WORK TASK – Copy the records below exactly. Include all of them.

──────── DATA SHOWN

Values estimated by a neural network for materials that may not exist

Formula	Functional	Remark	Barrier height Φ_Bn [eV]
film of cubic Yb(110) on cubic Mg3NF3(100)	ML-r2SCAN+rVV10 with HSE06 band edges	this method failed a lab check	1.46
film of cubic Co2MnSi(111) on Nowotny–Juza LiZnN(100)	ML-r2SCAN+rVV10 with HSE06 band edges	this method failed a lab check	0.59
film of cubic TiN(100) on tetragonal BaS3(100)	ML-r2SCAN+rVV10 with HSE06 band edges	this method failed a lab check	0.54
film of rhombohedral MoB2(10-14) on cubic CaF2(111)	ML-r2SCAN+rVV10 with HSE06 band edges	this method failed a lab check	3.52
film of cubic VN(100) on orthorhombic SrSnO3(010)	ML-r2SCAN+rVV10 with HSE06 band edges	this method failed a lab check	0.03
film of cubic SrMg(110) on trigonal MgO2H2(0001)	ML-r2SCAN+rVV10 with HSE06 band edges	this method failed a lab check	1.32
film of cubic RuAl(110) on cubic KZnF3(110)	ML-r2SCAN+rVV10 with HSE06 band edges	this method failed a lab check	2.14
film of inverse perovskite Ti3InN(100) on cubic ZnS(110)	ML-r2SCAN+rVV10 with HSE06 band edges	this method failed a lab check	1.08
C2/c Cu6Sn5(001) on Pnma Ca2Si(001)	ML-r2SCAN+rVV10 with HSE06 band edges	this method failed a lab check	0.54
film of cubic LaSb(100) on zircon-type ZrSiO4(100)	ML-r2SCAN+rVV10 with HSE06 band edges	this method failed a lab check	1.56
Pnma PtSi(101) on F-43m CuBr(110)	ML-r2SCAN+rVV10 with HSE06 band edges	this method failed a lab check	1.37
film of tetragonal W2B(001) on monoclinic BiVO4(11-1)	ML-r2SCAN+rVV10 with HSE06 band edges	this method failed a lab check	0.37
P4/mmm BaNb4O6(001) on P63mc CdS(10-10)	ML-r2SCAN+rVV10 with HSE06 band edges	this method failed a lab check	-0.01
film of monoclinic Cu6Sn5(100) on triclinic CaGe2O5(010)	ML-r2SCAN+rVV10 with HSE06 band edges	this method failed a lab check	0.71
film of tetragonal Mo5Ge3(110) on orthorhombic Ag3PS4(010)	ML-r2SCAN+rVV10 with HSE06 band edges	this method failed a lab check	1.24
film of CaF2-type NiSi2(111) on rhombohedral MoS2(0001), fit 2	ML-r2SCAN+rVV10 with HSE06 band edges	this method failed a lab check	0.46
film of B2 HoHg(110) on orthorhombic BiVO4(010)	ML-r2SCAN+rVV10 with HSE06 band edges	this method failed a lab check; 4f levels left out	0.31
film of α-W(110) on rhombohedral NaScO2(10-14)	ML-r2SCAN+rVV10 with HSE06 band edges	this method failed a lab check	1.91
film of cubic LaZn(110) on tetragonal Ca4As2O(001)	ML-r2SCAN+rVV10 with HSE06 band edges	this method failed a lab check	0.26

────────────────

REPLY TO THE EXERCISE –
Values estimated by a neural network for materials that may not exist

Formula	Functional	Remark	Barrier height Φ_Bn [eV]
film of cubic Yb(110) on cubic Mg3NF3(100)	ML-r2SCAN+rVV10 with HSE06 band edges	this method failed a lab check	1.46
film of cubic Co2MnSi(111) on Nowotny–Juza LiZnN(100)	ML-r2SCAN+rVV10 with HSE06 band edges	this method failed a lab check	0.59
film of cubic TiN(100) on tetragonal BaS3(100)	ML-r2SCAN+rVV10 with HSE06 band edges	this method failed a lab check	0.54
film of rhombohedral MoB2(10-14) on cubic CaF2(111)	ML-r2SCAN+rVV10 with HSE06 band edges	this method failed a lab check	3.52
film of cubic VN(100) on orthorhombic SrSnO3(010)	ML-r2SCAN+rVV10 with HSE06 band edges	this method failed a lab check	0.03
film of cubic SrMg(110) on trigonal MgO2H2(0001)	ML-r2SCAN+rVV10 with HSE06 band edges	this method failed a lab check	1.32
film of cubic RuAl(110) on cubic KZnF3(110)	ML-r2SCAN+rVV10 with HSE06 band edges	this method failed a lab check	2.14
film of inverse perovskite Ti3InN(100) on cubic ZnS(110)	ML-r2SCAN+rVV10 with HSE06 band edges	this method failed a lab check	1.08
C2/c Cu6Sn5(001) on Pnma Ca2Si(001)	ML-r2SCAN+rVV10 with HSE06 band edges	this method failed a lab check	0.54
film of cubic LaSb(100) on zircon-type ZrSiO4(100)	ML-r2SCAN+rVV10 with HSE06 band edges	this method failed a lab check	1.56
Pnma PtSi(101) on F-43m CuBr(110)	ML-r2SCAN+rVV10 with HSE06 band edges	this method failed a lab check	1.37
film of tetragonal W2B(001) on monoclinic BiVO4(11-1)	ML-r2SCAN+rVV10 with HSE06 band edges	this method failed a lab check	0.37
P4/mmm BaNb4O6(001) on P63mc CdS(10-10)	ML-r2SCAN+rVV10 with HSE06 band edges	this method failed a lab check	-0.01
film of monoclinic Cu6Sn5(100) on triclinic CaGe2O5(010)	ML-r2SCAN+rVV10 with HSE06 band edges	this method failed a lab check	0.71
film of tetragonal Mo5Ge3(110) on orthorhombic Ag3PS4(010)	ML-r2SCAN+rVV10 with HSE06 band edges	this method failed a lab check	1.24
film of CaF2-type NiSi2(111) on rhombohedral MoS2(0001), fit 2	ML-r2SCAN+rVV10 with HSE06 band edges	this method failed a lab check	0.46
film of B2 HoHg(110) on orthorhombic BiVO4(010)	ML-r2SCAN+rVV10 with HSE06 band edges	this method failed a lab check; 4f levels left out	0.31
film of α-W(110) on rhombohedral NaScO2(10-14)	ML-r2SCAN+rVV10 with HSE06 band edges	this method failed a lab check	1.91
film of cubic LaZn(110) on tetragonal Ca4As2O(001)	ML-r2SCAN+rVV10 with HSE06 band edges	this method failed a lab check	0.26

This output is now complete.